Goal of the exercise: Through the line that contains "a-Si3N4 with 4.3", return the data below exactly, starting at its first line; leave the rest out.

Material for this exercise:
Computed values

Formula; Case; Functional; Remark; Result
a-Si3N4 with 4.3 NH2/nm² and 4.3 NH/nm²; "reaction N-H* + Ru(EtCp)2 → N-Ru(EtCp)* + EtCpH (Ru(EtCp)2 = bis(ethylcyclopentadienyl)ruthenium) at a full inhibitor layer of trichloro(propyl)silane (bound by Si(nPr)Cl3 + H* → SiC3H7Cl2* + HCl; 2.6 per nm²), less one molecule per cell,, surface cell area 1.16 nm²"; HSE06-D3(BJ)//r²SCAN+rVV10; "not checked against measurements; its edge-sharing tetrahedra may be unusually reactive; one patch of a glass that a learned potential made; the slab has a lower form"; "apparent activation energy relative to the separated reactants 3.06 eV; energy barrier with respect to the adsorbed state 3.87 eV; inhibitor-induced shift in transition-state energy (inhibited minus uninhibited surface, each at its best site) 1.39 eV; ΔE_rxn (separated reactants → adsorbed products) 2.23 eV; reaction energy from the separated reactants to the separated products 2.29 eV"
methylated a-SiO2 representing SiOCH, with surface densities of 2.8 nm⁻² for Si-CH3 and 1.4 nm⁻² for OH; "reaction O-[C3H9Si]* + Ru(acac)2(CO)2 → O-Ru(acac)(CO)2* + [C3H9Si]acac (Ru(acac)2(CO)2 = bis(acetylacetonato)dicarbonylruthenium) at a full inhibitor layer of (dimethylamino)trimethylsilane (bound by SiMe3(NMe2) + H* → SiC3H9* + C2H7N; 0.7 per nm²), surface cell area 1.45 nm²"; HSE06-D3(BJ)//r²SCAN+rVV10; "not checked against measurements; one patch of a glass that a learned potential made; the slab may have a lower form"; "apparent activation energy relative to the separated reactants 2.58 eV; energy barrier with respect to the adsorbed state 3.66 eV; ΔE_rxn (separated reactants → adsorbed products) 1.93 eV; reaction energy from the separated reactants to the separated products 1.71 eV"
clean tungsten (110) surface; "reaction Mo(NMe2)4 → Mo(NMe2)3* + NMe2* (Mo(NMe2)4 = tetrakis(dimethylamido)molybdenum) at a full inhibitor layer of (dimethylamino)trimethylsilane (bound by SiMe3(NMe2) → SiC5H14N* + ½ H2; 2.0 per nm²), less one molecule per cell,, surface cell area 1.48 nm²"; r²SCAN+rVV10; not checked against measurements; "apparent activation energy relative to the separated reactants -2.51 eV; energy barrier with respect to the adsorbed state 0.53 eV; inhibitor-induced shift in transition-state energy (inhibited minus uninhibited surface, each at its best site) 2.30 eV; ΔE_rxn (separated reactants → adsorbed products) -2.86 eV"
bare TiN(100); "reaction Mo(C6H6)2 → C12H11Mo* + H* (by C-H scission, on the surface's metal atoms) at a full inhibitor layer of acetic acid (bound by AcOH → C2H3O2* + ½ H2; 5.6 per nm²), 1.78 nm² cell"; rev-vdW-DF2//r²SCAN+rVV10; "not checked against measurements; a structure isn't fully relaxed; from a constrained structure, not a true saddle"; "apparent activation energy relative to the separated reactants 4.31 eV; inhibitor-induced shift in transition-state energy (inhibited minus uninhibited surface, each at its best site) 3.84 eV"
a-TiO2 (4.1 OH/nm²); "reaction [C5H5N]H* + Ru(EtCp)2 → [C5H5N]Ru(EtCp)* + EtCpH (Ru(EtCp)2 = bis(ethylcyclopentadienyl)ruthenium) at a full inhibitor layer of pyridine (bound by pyridine + H* → C5H6N*; 1.4 per nm²), less one molecule per cell,, surface cell area 1.46 nm²"; rev-vdW-DF2//r²SCAN+rVV10; "not checked against measurements; one patch of a glass that a learned potential made"; "apparent activation energy relative to the separated reactants 1.22 eV; energy barrier with respect to the adsorbed state 2.03 eV; ΔE_rxn (separated reactants → adsorbed products) 0.27 eV; reaction energy from the separated reactants to the separated products 0.91 eV"
clean copper (111) surface; "reaction [C2H5S]* + Ru(EtCp)2 → EtCp* + [C2H5S]Ru(EtCp) (Ru(EtCp)2 = bis(ethylcyclopentadienyl)ruthenium) at a full inhibitor layer of ethanethiol (bound by EtSH → C2H5S* + ½ H2; 6.1 per nm²), less one molecule per cell,, surface cell area 1.48 nm²"; rev-vdW-DF2//r²SCAN+rVV10; "not checked against measurements; a lower path may exist; from a constrained structure, not a true saddle"; "apparent activation energy relative to the separated reactants 3.53 eV; energy barrier with respect to the adsorbed state 4.22 eV"
a-HfO2 (6.7 OH/nm²); "reaction [C5H7O2]* + HfCp2Cl2 → Cl* + [C5H7O2]Hf(C5H5)2Cl* (HfCp2Cl2 = dichlorobis(cyclopentadienyl)hafnium) at a full inhibitor layer of acetylacetone (enol) (bound by Hacac + OH* → C5H7O2* + H2O; 3.3 per nm²), less one molecule per cell,, surface cell area 1.19 nm²"; HSE06-D3(BJ)//r²SCAN+rVV10; "not checked against measurements; one patch of a glass that a learned potential made"; "apparent activation energy relative to the separated reactants 0.32 eV; energy barrier with respect to the adsorbed state 1.08 eV; ΔE_rxn (separated reactants → adsorbed products) -0.17 eV"
fluorosilicate glass (SiOF) with 7 atomic percent fluorine (model composition Si36F8O68); reaction Si-F + HF → Si-F + HF of one molecule with one Si-F bond, single 1.58 Å bond chosen as typical, d(Si–F) = 1.58 Å and d(Si–O) = 1.60, 1.61, 1.61 Å at the attacked Si, leaving F coordinated to 1 Si; r²SCAN+rVV10; "barely checked against measurements; the glass is a bond-switching model; probably about 0.2 eV too low, to judge by coupled cluster on molecules"; "ETS (vs. free gas + empty glass) 1.10 eV; activation energy Ea from the lowest-energy pre-reaction state at the bond 1.53 eV"
hydroxylated monoclinic ZrO2(-111) with 4.5 bridging OH nm⁻²; "reaction [C4H9S]* + HfCl4 → Cl* + [C4H9S]HfCl3 at a full inhibitor layer of butanethiol (bound by BuSH + OH* → C4H9S* + H2O; 3.0 per nm²), less one molecule per cell,, surface cell area 1.33 nm²"; rev-vdW-DF2//r²SCAN+rVV10; "not checked against measurements; from a constrained structure, not a true saddle; the products lie above the transition state; the top may be a constrained point on the way into the layer"; apparent activation energy relative to the separated reactants -0.79 eV
amorphous Al2O3 with 7.2 OH per nm²; "reaction O-H* + MoCl5 → O-MoCl4* + HCl at a full inhibitor layer of iodoethane (bound by EtI + H* → C2H5* + HI; 4.5 per nm²), less one molecule per cell,, 1.11 nm² cell"; r²SCAN+rVV10; "not checked against measurements; one patch of a glass that a learned potential made; the slab has a lower form"; "apparent activation energy relative to the separated reactants -0.08 eV; energy barrier with respect to the adsorbed state 0.64 eV; inhibitor-induced shift in transition-state energy (inhibited minus uninhibited surface, each at its best site) 1.23 eV; ΔE_rxn (separated reactants → adsorbed products) -0.98 eV; reaction energy from the separated reactants to the separated products -0.74 eV"
bare Ru(0001); "reaction Ru(dmbd)(CO)3 → Ru(dmbd)(CO)2* + CO* (Ru(dmbd)(CO)3 = tricarbonyl(2,3-dimethylbutadiene)ruthenium) at a full inhibitor layer of bis(dimethylamino)dimethylsilane (bound by SiMe2(NMe2)2 → SiC6H17N2* + ½ H2; 1.9 per nm²), 1.57 nm² cell"; rev-vdW-DF2//r²SCAN+rVV10; "not checked against measurements; the inhibitors move aside, over an unknown barrier; the top may be a constrained point on the way into the layer"; apparent activation energy relative to the separated reactants 0.97 eV
La2Si2O7 glass; reaction La-O + H2O → La-OH + H-O of one molecule with one La-O bond, a single bond of length 2.75 Å selected for low TS energy, target La bound to 8 O, departing O bound to 1 Si plus 2 La at 92° and 98° from the bond; rev-vdW-DF2 on r²SCAN+rVV10 geometries; "barely checked against measurements; a learned potential made the glass; other bonds change too; probably about 0.2 eV too low, to judge by coupled cluster on molecules; the search is unsure in glasses with a metal; the attacked bond doesn't fully break; the product is barely a minimum"; "ETS (vs. free gas + empty glass) -0.60 eV; activation energy Ea from the lowest-energy pre-reaction state at the bond 0.14 eV"
clean molybdenum (110) surface; "reaction MoO2Cl2 → MoOCl2* + O* at a full inhibitor layer of butanoic acid (bound by nPrCOOH → C4H7O* + O* + ½ H2; 3.9 per nm²), surface cell area 1.54 nm²"; optB88-vdW//r²SCAN+rVV10; "not checked against measurements; a lower path may exist; the inhibitors move aside, over an unknown barrier; the top may be a constrained point on the way into the layer"; "apparent activation energy relative to the separated reactants -0.39 eV; inhibitor-induced shift in transition-state energy (inhibited minus uninhibited surface, each at its best site) 4.24 eV"
amorphous SiC:H dielectric whose H atomic fraction is 42% (represented by Si40C44H60); reaction Si-CH3 + NH3 → Si-NH2 + CH4 of one molecule with one Si-CH3 bond, arithmetic mean across 3 typical bonds; r²SCAN on r²SCAN+rVV10 geometries; "barely checked against measurements; the glass is a bond-switching model; probably about 0.2 eV too low, to judge by coupled cluster on molecules"; "ETS (vs. free gas + empty glass) 2.86 eV; activation energy Ea from the lowest-energy pre-reaction state at the bond 2.60 eV"
bare C54-TiSi2(001); "reaction MoCp2H2 → C10H11Mo* + H* (by C-H scission, with further changes of bonds; MoCp2H2 = bis(cyclopentadienyl)dihydridomolybdenum), 1.57 nm² cell"; rev-vdW-DF2//r²SCAN+rVV10; "r2SCAN+rVV10 missed its lab check on barriers; a higher saddle may lie on the way; the slab has a lower form"; apparent activation energy relative to the separated reactants -1.67 eV
Si44N62H26 model of a-SiN:H with 20% hydrogen content; reaction Si-H + H2O → Si-OH + H2 of one molecule with one Si-H bond, one 1.49 Å bond chosen for a low-energy saddle point, first coordination shell 1 H + 3 N around the attacked Si and 1 Si around the leaving H; rev-vdW-DF2 on r²SCAN+rVV10 geometries; "barely checked against measurements; the glass is a bond-switching model; probably about 0.2 eV too low, to judge by coupled cluster on molecules"; "ETS (vs. free gas + empty glass) 0.70 eV; activation energy Ea from the lowest-energy pre-reaction state at the bond 0.47 eV"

Result of this exercise:
Computed values

Formula; Case; Functional; Remark; Result
a-Si3N4 with 4.3 NH2/nm² and 4.3 NH/nm²; "reaction N-H* + Ru(EtCp)2 → N-Ru(EtCp)* + EtCpH (Ru(EtCp)2 = bis(ethylcyclopentadienyl)ruthenium) at a full inhibitor layer of trichloro(propyl)silane (bound by Si(nPr)Cl3 + H* → SiC3H7Cl2* + HCl; 2.6 per nm²), less one molecule per cell,, surface cell area 1.16 nm²"; HSE06-D3(BJ)//r²SCAN+rVV10; "not checked against measurements; its edge-sharing tetrahedra may be unusually reactive; one patch of a glass that a learned potential made; the slab has a lower form"; "apparent activation energy relative to the separated reactants 3.06 eV; energy barrier with respect to the adsorbed state 3.87 eV; inhibitor-induced shift in transition-state energy (inhibited minus uninhibited surface, each at its best site) 1.39 eV; ΔE_rxn (separated reactants → adsorbed products) 2.23 eV; reaction energy from the separated reactants to the separated products 2.29 eV"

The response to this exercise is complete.